Exercise objective
Please quote exactly the lines below from the line containing "Bi 0.371 0.222 32.183" to the line containing "O 2.054 4.94 42.769", both lines included, and nothing else.

══════════════════════════════

Relaxed structures: C2/c BiO2(100) on P-31m BaSb2O6(10-12)

2 cells of BiO2(100) on 1 of BaSb2O6(10-12), with [010] along [1-210]; the film is strained by +2.9% and −2.4% in the plane and −0.2% along its normal. The learned potential PET-MAD placed the film on the substrate, for up to three pairs of terminations. DFT then relaxed up to 6 Å on each side of the interface, with the rest of the substrate held and the rest of the film rigid, and the same atoms of each slab alone.

The interface (8 Ba, 32 Bi, 112 O and 16 Sb atoms), relaxed in r2SCAN+rVV10:
168
Lattice="5.3134 0 0 0 10.8561 0 0 0 56" pbc="T T F"
O 3.589 7.866 6.834
O 2.026 0.107 7.068
Sb 2.525 9.164 7.618
O 4.271 1.929 7.861
Ba 2.63 5.605 8.113
O 1.647 2.902 8.431
O 1.196 8.096 8.384
Sb 2.659 1.177 8.696
O 3.315 10.125 9.127
O 4.701 4.423 9.389
Sb 5.296 2.485 9.467
O 1.019 0.794 9.77
O 3.656 1.75 10.354
O 1.655 5.806 10.424
Ba 0.086 9.241 10.473
O 4.281 6.736 10.952
Sb 5.306 5.031 11.214
O 0.608 3.155 11.277
O 2.041 8.22 11.925
Sb 2.66 6.333 12.06
O 3.678 4.64 12.309
O 4.292 9.729 12.85
Ba 2.657 2.208 12.862
O 1.021 5.542 12.874
O 1.636 10.632 13.415
Sb 2.657 8.936 13.676
O 3.271 7.041 13.812
O 4.699 1.275 14.353
Sb 0 10.236 14.489
O 1.021 8.541 14.75
O 1.636 2.774 15.291
Ba 0 6.109 15.303
O 3.678 9.443 15.315
O 4.292 3.677 15.855
Sb 0 1.981 16.116
O 0.615 0.086 16.253
O 2.042 5.176 16.794
Sb 2.657 3.281 16.93
O 3.678 1.585 17.191
O 4.292 6.675 17.732
Ba 2.657 10.01 17.744
O 1.021 2.488 17.756
O 1.636 7.578 18.296
Sb 2.657 5.882 18.557
O 3.271 3.987 18.694
O 4.699 9.077 19.234
Sb 0 7.182 19.371
O 1.021 5.486 19.632
Ba 0 3.054 20.184
O 3.678 6.389 20.196
O 1.636 10.576 20.172
O 4.298 0.614 20.749
Sb 0.002 9.776 20.998
O 0.625 7.9 21.134
O 2.087 2.104 21.637
Sb 2.659 0.19 21.801
O 3.671 9.368 22.044
O 4.415 3.571 22.561
O 1.017 10.304 22.662
Ba 2.546 7.126 22.826
O 1.743 4.528 23.093
Sb 2.757 2.823 23.331
O 3.304 0.911 23.56
O 4.548 5.92 24.078
Sb 0.116 4.177 24.176
O 1.182 2.503 24.53
O 3.862 3.194 24.958
O 3.923 8.233 25.079
Ba 5.227 0.305 25.272
O 1.331 7.617 25.366
O 0.723 4.995 25.861
Sb 5.008 6.783 25.855
Bi 2.628 8.91 26.669
Bi 2.66 3.751 26.881
O 3.675 5.84 27.097
O 3.634 0.171 27.315
O 4.739 8.219 27.438
O 4.621 3.044 27.565
O 1.184 10.406 28.449
O 1.937 2.283 28.516
O 1.476 4.92 28.522
O 2.049 7.778 28.515
Bi 2.948 0.575 29.2
Bi 0.238 3.252 29.326
Bi 3.021 6.087 29.279
Bi 0.254 8.774 29.292
O 3.964 4.439 30.144
O 4.704 7.052 30.107
O 3.861 9.737 30.085
O 4.564 1.621 30.185
O 2.055 1.068 31.051
O 1.129 3.779 31.119
O 2.088 6.525 31.079
O 1.125 9.201 31.119
Bi 0.371 0.222 32.183
Bi 2.861 2.937 32.185
Bi 0.371 5.65 32.183
Bi 2.861 8.366 32.185
O 1.173 2.055 33.287
O 2.057 4.769 33.289
O 1.173 7.483 33.287
O 2.057 10.197 33.289
O 3.925 1.492 34.241
O 4.621 4.206 34.243
O 3.925 6.92 34.241
O 4.621 9.634 34.243
Bi 0.288 2.54 35.106
Bi 2.946 5.254 35.106
Bi 0.288 7.968 35.106
Bi 2.946 10.682 35.106
O 1.272 0.876 35.97
O 1.964 3.589 35.972
O 1.272 6.304 35.97
O 1.964 9.017 35.972
O 3.838 0.315 36.92
O 4.71 3.025 36.922
O 3.838 5.743 36.92
O 4.71 8.453 36.922
Bi 3.028 2.136 38.029
Bi 0.204 4.852 38.031
Bi 3.028 7.564 38.029
Bi 0.204 10.28 38.031
O 4.714 1.256 39.136
O 3.83 3.97 39.133
O 4.714 6.684 39.136
O 3.83 9.398 39.133
O 1.965 0.693 40.089
O 1.268 3.407 40.087
O 1.965 6.121 40.089
O 1.268 8.835 40.087
Bi 0.289 1.741 40.952
Bi 2.944 4.455 40.953
Bi 0.289 7.169 40.952
Bi 2.944 9.883 40.953
O 4.621 0.076 41.819
O 3.928 2.791 41.816
O 4.621 5.504 41.819
O 3.928 8.219 41.816
O 1.182 2.23 42.767
O 2.054 4.94 42.769
O 1.182 7.658 42.767
O 2.054 10.368 42.769
Bi 2.861 1.339 43.878
Bi 0.371 4.051 43.876
Bi 2.861 6.767 43.878
Bi 0.371 9.479 43.876
O 1.145 0.495 45.002
O 2.078 3.2 44.98
O 1.145 5.923 45.002
O 2.078 8.629 44.98
O 4.612 2.653 45.869
O 3.86 5.413 45.918
O 4.612 8.081 45.869
O 3.86 10.841 45.918
Bi 0.223 0.985 46.787
Bi 2.988 3.71 46.777
Bi 0.223 6.413 46.787
Bi 2.988 9.138 46.777
O 1.174 4.664 47.517
O 1.174 10.092 47.517
O 1.828 2.166 47.67
O 1.828 7.594 47.67
O 4.81 1.472 48.634
O 3.865 4.111 48.588
O 4.81 6.9 48.634
O 3.865 9.539 48.588
Bi 0.431 3.314 49.13
Bi 0.431 8.742 49.13

The strained slab of C2/c BiO2(100) alone (32 Bi and 64 O atoms), relaxed in r2SCAN+rVV10:
96
Lattice="5.3134 0 0 0 10.8561 0 0 0 35.84" pbc="T T F"
Bi 2.767 3.715 6.845
Bi 2.767 9.143 6.845
O 3.701 0.124 7.327
O 3.701 5.552 7.327
O 4.626 2.902 7.391
O 4.625 8.33 7.391
O 1.381 4.847 8.299
O 1.38 10.275 8.299
O 2.001 2.345 8.426
O 2.002 7.773 8.426
Bi 2.981 0.621 9.168
Bi 0.208 3.31 9.182
Bi 2.981 6.05 9.168
Bi 0.208 8.738 9.182
O 4.639 1.624 10.053
O 3.901 4.376 10.075
O 4.639 7.052 10.054
O 3.901 9.804 10.075
O 2.044 1.095 10.951
O 1.117 3.809 10.983
O 2.044 6.523 10.951
O 1.117 9.238 10.983
Bi 0.337 0.241 12.073
Bi 2.827 2.957 12.075
Bi 0.337 5.669 12.073
Bi 2.827 8.385 12.075
O 1.139 2.075 13.177
O 2.023 4.788 13.18
O 1.139 7.503 13.177
O 2.023 10.216 13.18
O 3.891 1.512 14.131
O 4.587 4.226 14.133
O 3.891 6.94 14.131
O 4.587 9.654 14.133
Bi 0.254 2.559 14.996
Bi 2.912 5.274 14.996
Bi 0.254 7.987 14.996
Bi 2.912 10.702 14.996
O 1.238 0.896 15.86
O 1.93 3.609 15.862
O 1.238 6.324 15.86
O 1.93 9.037 15.862
O 3.804 0.335 16.81
O 4.676 3.045 16.812
O 3.804 5.763 16.81
O 4.676 8.473 16.812
Bi 2.994 2.156 17.919
Bi 0.17 4.872 17.922
Bi 2.994 7.584 17.919
Bi 0.17 10.3 17.922
O 4.68 1.275 19.026
O 3.796 3.99 19.023
O 4.68 6.703 19.026
O 3.796 9.418 19.023
O 1.931 0.713 19.979
O 1.234 3.427 19.977
O 1.931 6.141 19.979
O 1.234 8.855 19.977
Bi 0.255 1.76 20.842
Bi 2.91 4.474 20.843
Bi 0.255 7.188 20.842
Bi 2.91 9.902 20.843
O 4.587 0.096 21.709
O 3.894 2.811 21.706
O 4.587 5.524 21.709
O 3.894 8.239 21.706
O 1.148 2.249 22.656
O 2.02 4.96 22.659
O 1.148 7.677 22.656
O 2.02 10.388 22.659
Bi 2.827 1.359 23.768
Bi 0.337 4.071 23.766
Bi 2.827 6.787 23.768
Bi 0.337 9.499 23.766
O 1.111 0.514 24.892
O 2.044 3.22 24.87
O 1.111 5.942 24.892
O 2.044 8.648 24.87
O 3.826 0.004 25.808
O 4.578 2.672 25.759
O 3.826 5.432 25.808
O 4.578 8.1 25.759
Bi 0.189 1.004 26.677
Bi 2.954 3.73 26.667
Bi 0.189 6.432 26.677
Bi 2.954 9.158 26.667
O 1.14 4.683 27.407
O 1.14 10.111 27.407
O 1.794 2.185 27.56
O 1.794 7.613 27.56
O 4.776 1.491 28.524
O 3.831 4.13 28.478
O 4.776 6.919 28.524
O 3.831 9.558 28.478
Bi 0.397 3.333 29.02
Bi 0.397 8.761 29.02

══════════════════════════════

Result
Bi 0.371 0.222 32.183
Bi 2.861 2.937 32.185
Bi 0.371 5.65 32.183
Bi 2.861 8.366 32.185
O 1.173 2.055 33.287
O 2.057 4.769 33.289
O 1.173 7.483 33.287
O 2.057 10.197 33.289
O 3.925 1.492 34.241
O 4.621 4.206 34.243
O 3.925 6.92 34.241
O 4.621 9.634 34.243
Bi 0.288 2.54 35.106
Bi 2.946 5.254 35.106
Bi 0.288 7.968 35.106
Bi 2.946 10.682 35.106
O 1.272 0.876 35.97
O 1.964 3.589 35.972
O 1.272 6.304 35.97
O 1.964 9.017 35.972
O 3.838 0.315 36.92
O 4.71 3.025 36.922
O 3.838 5.743 36.92
O 4.71 8.453 36.922
Bi 3.028 2.136 38.029
Bi 0.204 4.852 38.031
Bi 3.028 7.564 38.029
Bi 0.204 10.28 38.031
O 4.714 1.256 39.136
O 3.83 3.97 39.133
O 4.714 6.684 39.136
O 3.83 9.398 39.133
O 1.965 0.693 40.089
O 1.268 3.407 40.087
O 1.965 6.121 40.089
O 1.268 8.835 40.087
Bi 0.289 1.741 40.952
Bi 2.944 4.455 40.953
Bi 0.289 7.169 40.952
Bi 2.944 9.883 40.953
O 4.621 0.076 41.819
O 3.928 2.791 41.816
O 4.621 5.504 41.819
O 3.928 8.219 41.816
O 1.182 2.23 42.767
O 2.054 4.94 42.769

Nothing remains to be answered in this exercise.